Instructions to follow :: Transcribe the listing below only from the line with "(atomic ratio Ga:Te:Se" up to and including the line with "(atomic ratio Si:As:Se".

=== Record extracts ===

{"formula": "Si–Y–Ca–O–N glass (23.9 at.% Si, 9.9 at.% Y, 7.4 at.% Ca, 35.8 at.% O and 22.9 at.% N)", "xc": "ML-r2SCAN+rVV10", "remark": "a learned potential made the glass", "formation energy [eV/atom]": -2.52}
{"formula": "Zn25Ge16.7O58.3 glass", "xc": "ML-r2SCAN+rVV10", "remark": "a learned potential made the glass", "formation energy [eV/atom]": -1.66}
{"formula": "amorphous Hf75Y25 oxynitride with 38% N", "xc": "ML-r2SCAN+rVV10", "remark": "a learned potential made the glass", "formation energy [eV/atom]": -2.97}
{"formula": "Mg24.1Sr12.3Si9.1O54.5 glass", "xc": "ML-r2SCAN+rVV10", "remark": "a learned potential made the glass", "formation energy [eV/atom]": -3.06}
{"formula": "Al16.9Si11.2Sr6Mg6O59.8 glass", "xc": "ML-r2SCAN+rVV10", "remark": "a learned potential made the glass", "formation energy [eV/atom]": -3.16}
{"formula": "amorphous Si74Al20Co3P3 oxide", "xc": "ML-r2SCAN+rVV10", "remark": "a learned potential made the glass", "formation energy [eV/atom]": -2.96}
{"formula": "amorphous B62Au28Ga10", "xc": "ML-DFT (r2SCAN)", "remark": "a learned potential made the glass", "formation energy [eV/atom]": 0.11}
{"formula": "Nb–B–Sc–O–N glass (23.4 at.% Nb, 6.7 at.% B, 5.3 at.% Sc, 40.7 at.% O and 23.9 at.% N)", "xc": "ML-r2SCAN+rVV10", "remark": "a learned potential made the glass", "formation energy [eV/atom]": -2.26}
{"formula": "Al29.4Mg13.2O57.4 glass", "xc": "ML-r2SCAN+rVV10", "remark": "a learned potential made the glass", "formation energy [eV/atom]": -3.15}
{"formula": "amorphous Hf59Zr17Nb15Ni9 oxide", "xc": "ML-r2SCAN+rVV10", "remark": "a learned potential made the glass", "formation energy [eV/atom]": -3.46}
{"formula": "WZr glass (atomic ratio W:Zr = 63:37)", "xc": "ML-DFT (r2SCAN)", "remark": "a learned potential made the glass", "formation energy [eV/atom]": 0.30}
{"formula": "GaTeSe glass (atomic ratio Ga:Te:Se = 5:43:52)", "xc": "ML-r2SCAN+rVV10", "remark": "a learned potential made the glass", "formation energy [eV/atom]": 0.03}
{"formula": "amorphous Co71Hf15Nb14", "xc": "ML-DFT (r2SCAN)", "remark": "a learned potential made the glass", "formation energy [eV/atom]": -0.01}
{"formula": "SiAsSe glass (atomic ratio Si:As:Se = 18:16:66)", "xc": "ML-r2SCAN+rVV10", "remark": "a learned potential made the glass", "formation energy [eV/atom]": -0.23}
{"formula": "Si–Ba–Sc–O–N glass (27.8 at.% Si, 6.7 at.% Ba, 5.2 at.% Sc, 41 at.% O and 19.3 at.% N)", "xc": "ML-r2SCAN+rVV10", "remark": "a learned potential made the glass", "formation energy [eV/atom]": -2.51}
{"formula": "Si–Ba–Y–O–N glass (31.9 at.% Si, 6.7 at.% Ba, 3.4 at.% Y, 23.2 at.% O and 34.8 at.% N)", "xc": "ML-r2SCAN+rVV10", "remark": "a learned potential made the glass", "formation energy [eV/atom]": -1.94}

===

Solution to this task ::
{"formula": "GaTeSe glass (atomic ratio Ga:Te:Se = 5:43:52)", "xc": "ML-r2SCAN+rVV10", "remark": "a learned potential made the glass", "formation energy [eV/atom]": 0.03}
{"formula": "amorphous Co71Hf15Nb14", "xc": "ML-DFT (r2SCAN)", "remark": "a learned potential made the glass", "formation energy [eV/atom]": -0.01}
{"formula": "SiAsSe glass (atomic ratio Si:As:Se = 18:16:66)", "xc": "ML-r2SCAN+rVV10", "remark": "a learned potential made the glass", "formation energy [eV/atom]": -0.23}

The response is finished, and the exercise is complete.